Please copy every line with the string "modulus" from the entries below.
RECORD EXCERPTS Start Marker
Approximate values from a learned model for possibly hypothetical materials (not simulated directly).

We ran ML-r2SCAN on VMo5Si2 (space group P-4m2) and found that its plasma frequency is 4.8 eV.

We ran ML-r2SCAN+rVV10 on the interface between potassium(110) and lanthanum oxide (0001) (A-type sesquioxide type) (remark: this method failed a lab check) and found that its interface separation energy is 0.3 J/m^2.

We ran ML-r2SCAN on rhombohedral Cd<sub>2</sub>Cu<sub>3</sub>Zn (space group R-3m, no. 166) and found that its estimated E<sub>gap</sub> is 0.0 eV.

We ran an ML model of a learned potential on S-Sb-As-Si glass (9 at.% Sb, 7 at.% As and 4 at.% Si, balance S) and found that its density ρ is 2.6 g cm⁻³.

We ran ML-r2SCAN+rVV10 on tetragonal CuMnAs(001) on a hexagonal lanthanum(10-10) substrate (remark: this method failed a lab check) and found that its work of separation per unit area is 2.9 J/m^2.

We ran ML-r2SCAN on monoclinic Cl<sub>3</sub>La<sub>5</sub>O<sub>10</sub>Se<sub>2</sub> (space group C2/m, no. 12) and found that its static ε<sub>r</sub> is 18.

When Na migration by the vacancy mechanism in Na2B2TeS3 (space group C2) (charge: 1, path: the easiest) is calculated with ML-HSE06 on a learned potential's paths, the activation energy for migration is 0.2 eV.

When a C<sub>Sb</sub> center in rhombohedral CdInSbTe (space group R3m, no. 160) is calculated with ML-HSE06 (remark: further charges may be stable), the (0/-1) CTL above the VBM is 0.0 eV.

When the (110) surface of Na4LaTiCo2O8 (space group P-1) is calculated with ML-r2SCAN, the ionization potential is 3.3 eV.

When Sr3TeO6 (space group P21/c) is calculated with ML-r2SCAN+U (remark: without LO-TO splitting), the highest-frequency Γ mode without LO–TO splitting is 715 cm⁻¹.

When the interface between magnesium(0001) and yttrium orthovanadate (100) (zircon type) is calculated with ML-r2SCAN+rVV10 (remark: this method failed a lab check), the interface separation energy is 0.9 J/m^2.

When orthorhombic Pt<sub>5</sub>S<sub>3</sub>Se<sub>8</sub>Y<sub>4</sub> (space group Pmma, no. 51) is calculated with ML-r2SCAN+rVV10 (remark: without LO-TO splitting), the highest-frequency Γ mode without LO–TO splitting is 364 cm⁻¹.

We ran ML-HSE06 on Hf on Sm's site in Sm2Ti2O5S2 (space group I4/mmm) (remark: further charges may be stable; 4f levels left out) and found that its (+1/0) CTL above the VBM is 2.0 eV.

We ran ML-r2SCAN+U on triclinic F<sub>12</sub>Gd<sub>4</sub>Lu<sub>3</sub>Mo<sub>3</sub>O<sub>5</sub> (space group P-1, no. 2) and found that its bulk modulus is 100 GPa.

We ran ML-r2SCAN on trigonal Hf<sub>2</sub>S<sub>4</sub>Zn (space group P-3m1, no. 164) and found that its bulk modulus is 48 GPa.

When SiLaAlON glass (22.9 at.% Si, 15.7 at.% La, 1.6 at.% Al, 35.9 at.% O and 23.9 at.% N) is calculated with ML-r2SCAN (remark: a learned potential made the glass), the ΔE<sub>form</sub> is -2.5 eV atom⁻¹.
RECORD EXCERPTS End Marker
* [WRITTEN RESPONSE]:
We ran ML-r2SCAN+U on triclinic F<sub>12</sub>Gd<sub>4</sub>Lu<sub>3</sub>Mo<sub>3</sub>O<sub>5</sub> (space group P-1, no. 2) and found that its bulk modulus is 100 GPa.
We ran ML-r2SCAN on trigonal Hf<sub>2</sub>S<sub>4</sub>Zn (space group P-3m1, no. 164) and found that its bulk modulus is 48 GPa.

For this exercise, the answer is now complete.